YOUR TASK => Every line in the listing below from the one with "In0.0625Al0.9375P/In0.1875Ga0.8125As heterojunction grown" through the one with "functional: ML-r²SCAN+U, with HSE06's ε∞" is to be reproduced exactly, both ends included; leave out the rest.

DATA =>
Estimates, from a fitted model

compound | ML-estimated lattice thermal conductivity [W m⁻¹ K⁻¹]
Fe0.46Cr0.54Sb2 = 2.28
Ba3Ir4Al4 (Cmcm, orthorhombic) = 3.68
YSiS3 = 3.01
La0.0752Yb0.8648Fe4Sb12.07 = 1.22
Bi5Al2As6 = 1.64
Cr5Ge3 = 2.62
BaTa0.1Sb1.9O6 = 3.86
YAgSe2 = 0.90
Learned estimates of DFT results (not first-principles results):

| compound | method | remark | interfacial work of separation [J/m²] |
|---|---|---|---|
| Y(0001) on In2O3(11−20) (corundum structure) | ML-r²SCAN+rVV10 | this method failed a lab check | 4.33 |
Estimates, from a fitted model

# ML-estimated Young's modulus [gigapascals]; ML-estimated Debye temperature [K]; ML-estimated volume per atom [Å³]; ML-estimated thermal conductivity k [W/(cm K)]; ML-estimated enthalpy of formation [eV per atom]
Ti0.85Sc0.15C0.91, 413, 882, 10.9, 0.301, -0.95
Sc0.33Yb1.67Si2O7, 191, 510, 12.3, 0.0396, -3.50
Fe0.79Ni0.21, 164, 402, 12.0, 0.68, 0.00
Ti3Zn2Fe2, 160, 403, 14.3, 0.115, -0.26
Y3Co2Ag, 77, 251, 21, 0.153, -0.22
SnMn5, 137, 336, 14.5, 0.058, -0.04
MgFe3H12C5, 57, 463, 8.3, 0.0327, -0.11
Ti0.5Nb0.5C, 502, 841, 10.7, 0.416, -0.89
Ti2Ta8C9N (Fm-3m), 496, 596, 11.0, 0.260, -0.85
PrO3, 122, 348, 13.2, 0.0294, -2.43
ZnPdBN, 173, 371, 11.1, 0.225, -0.46
Pr4Al2O9, 151, 431, 15.1, 0.0318, -3.66
ordered HfSn0.5Ge0.5, 145, 263, 20, 0.119, -0.64
Ta0.22Ti0.54V0.144Cu0.096C, 424, 721, 10.2, 0.151, -0.72
Ta0.24V0.76C, 474, 799, 9.7, 0.286, -0.60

{"formula": "amorphous (Al2O3)0.695(SiO2)0.203(SrO)0.102", "xc": "ML-r²SCAN+rVV10", "remark": "a learned potential made the glass", "E [GPa]": 133}
{"formula": "amorphous (HfO2)0.64(MgO)0.29(SrO)0.07", "xc": "ML-r²SCAN+rVV10", "remark": "a learned potential made the glass", "E [GPa]": 134}
{"formula": "amorphous (HfO2)0.402(TiO2)0.378(Ga2O3)0.116(Nb2O5)0.104", "xc": "ML-r²SCAN+rVV10", "remark": "a learned potential made the glass", "E [GPa]": 119}
{"formula": "amorphous (SnO2)0.545(ZnO)0.318(La2O3)0.136", "xc": "ML-r²SCAN+rVV10", "remark": "a learned potential made the glass", "E [GPa]": 104}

Output of a DFT surrogate for real and hypothetical materials

ML-r²SCAN with spin–orbit coupling run on trigonal KTl3(SeO3)2 (space group P-3m1) finished: conduction-band spin-splitting coefficient α = 0.000 eV Å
Predictions of a model fitted to DFT for materials that may not exist (not calculations)

When Eu3SO2F3 (R-3m) is calculated with ML-DFT-r2SCAN, the unscreened plasma frequency is 0.6 eV.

Al$_2$InCoO$_6$ [I4/mmm, no. 139] was studied in ML-r2SCAN+U, where its electron density-of-states effective mass equals 11.4 m0.
Within ML-r2SCAN+U shifted to the HSE06 gap, MgLi$_3$Rb$_3$F$_8$ [Pmmm, no. 47] is found to have a direct-transition absorption onset at α = 10 × 10⁴ cm⁻¹ of 9.86 eV.
Mn$_3$ZrErK$_2$O$_{10}$ [P-1, no. 2] was studied in ML-r2SCAN shifted to the HSE06 gap, where its Abbe number equals 10.2.
Within ML-r²SCAN, MnCoCuS$_4$ [P4/mmm, no. 123] is found to have a maximum Drude plasma frequency of 1.91 eV.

| formula | symmetry | functional | remark | result |
|---|---|---|---|---|
| KRb4Cl6 | Cc | ML-r2SCAN+rVV10 | - | ΔHf -2.09 eV per atom |
| NpErRb8O8 | P3_221 | ML-DFT-r2SCAN | - | effective mass of holes 22.8 m₀ |
| monolayer WS2 on WSi2(110) | - | ML-r2SCAN+rVV10 with HSE06 band edges | this method failed a lab check | Ec − EF at the interface 0.52 eV |
| Zr24SbO47 | P1 | ML-r2SCAN+U | without LO-TO splitting | ω_max(Γ) 750 cm⁻¹ |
W3Rh on amorphous HfO2
functional: ML-r²SCAN
remark: a learned potential made the glass
unrelaxed work of separation: 2.73 J/m²

tetragonal ordered MgSn0.5Ge0.5P2 (I-4, #82), substitutional Sb on the Sn site (Sb_Sn), growth conditions giving the lowest defect formation energy
functional: ML-r²SCAN with HSE06 band edges
remark: further charges may be stable
formation energy with Fermi level in mid gap: 1.06 eV

Ge2Se3 (Cmcm)
functional: ML-r²SCAN
electronic permittivity by r2SCAN: 7.38

orthorhombic Sc-Ni-Au compound ScNi5Au4 (Cmmm, #65), (010) surface
functional: ML-r²SCAN
work function: 4.88 eV

a-Ga0.6Si0.4O1.24N0.31/Si
functional: ML-r²SCAN with hybrid band edges
remark: a learned potential made the glass; this method failed a lab check
electron barrier: 0.43 eV

hexagonal dysprosium trihydroxide (Dy(OH)3) (P63/m, #176)
functional: ML-r²SCAN
hole mass: 1.17 m_e

LaPd3 in contact with ZnO(000-1)
functional: ML-r²SCAN with HSE06 band edges
remark: this method failed a lab check
electron barrier: -0.02 eV

K4NiAg2Sn (C2/m)
functional: ML-r²SCAN
plasma frequency: 1.95 eV

MgCl2(0001) grown on CuGaSe2(101)
functional: ML-r²SCAN+rVV10 with HSE06 band edges
valence offset (film less substrate): -3.46 eV

trigonal Mg9Ta2Nb6W8C3 (P3m1, #156)
functional: ML-r²SCAN
plasma energy in r2SCAN: 3.08 eV

monoclinic BaCuCrF7 (barium copper chromium fluoride) (Cc, #9)
functional: ML-r²SCAN+U
predicted band gap: 1.96 eV

tetragonal Cs3GdH6 (cesium gadolinium hydride) (I4/m, #87)
functional: ML-r²SCAN
predicted band gap: 2.85 eV

YBeAsO (P63/m)
functional: ML-r²SCAN
remark: without LO-TO splitting
top optical phonon: 790 cm⁻¹

monoclinic NdScCl3 (neodymium scandium chloride) (C2/m, #12)
functional: ML-r²SCAN+rVV10
energy of formation: -2.17 eV per atom

SiO2/HfO2 (amorphous, oxide dipole layer with Ta/Sc = 75/25)
functional: ML-r²SCAN
remark: a learned potential made the glass; this method failed a lab check; the HfO2 is largely crystalline
threshold shift: -0.119 V

monoclinic K2OsBr4F2 (C2/m, #12)
functional: ML-HSE
predicted band gap: 2.04 eV

InAs/Al0.375Ga0.625As heterojunction grown on GaAs(001)
functional: ML-HSE06 with spin–orbit coupling
remark: this method failed a lab check
electron barrier from the first layer into the second: 0.91 eV

Cu(100) contact to PbO(100)
functional: ML-r²SCAN+rVV10 with HSE06 band edges
remark: this method failed a lab check
electron barrier: 0.68 eV

DyZnAsO (P4/nmm)
functional: ML-HSE
remark: 4f levels left out
predicted band gap: 1.83 eV

In0.0625Al0.9375P/In0.1875Ga0.8125As heterojunction grown on AlAs0.75P0.25(001)
functional: ML-HSE06 with spin–orbit coupling
remark: this method failed a lab check
electron barrier from the first layer into the second: 0.09 eV

orthorhombic Sr-Pd-Pt compound Sr8Pd3Pt2 (Cmmm, #65)
functional: ML-r²SCAN
predicted band gap: 0.00 eV

rhombohedral AuRuF6 (gold ruthenium fluoride) (R-3, #148), (0001) surface, from the bulk band edges
functional: ML-r²SCAN+U
ionization potential: 7.44 eV

two-layer Pt2TlS3
functional: ML-r²SCAN+rVV10
remark: this method failed a lab check
work of separation: 0.486 J/m²

trigonal Ca2SnON2 (P-3m1, #164)
functional: ML-r²SCAN+U, with HSE06's ε∞
static permittivity: 19.6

EXERCISE SOLUTION =>
In0.0625Al0.9375P/In0.1875Ga0.8125As heterojunction grown on AlAs0.75P0.25(001)
functional: ML-HSE06 with spin–orbit coupling
remark: this method failed a lab check
electron barrier from the first layer into the second: 0.09 eV

orthorhombic Sr-Pd-Pt compound Sr8Pd3Pt2 (Cmmm, #65)
functional: ML-r²SCAN
predicted band gap: 0.00 eV

rhombohedral AuRuF6 (gold ruthenium fluoride) (R-3, #148), (0001) surface, from the bulk band edges
functional: ML-r²SCAN+U
ionization potential: 7.44 eV

two-layer Pt2TlS3
functional: ML-r²SCAN+rVV10
remark: this method failed a lab check
work of separation: 0.486 J/m²

trigonal Ca2SnON2 (P-3m1, #164)
functional: ML-r²SCAN+U, with HSE06's ε∞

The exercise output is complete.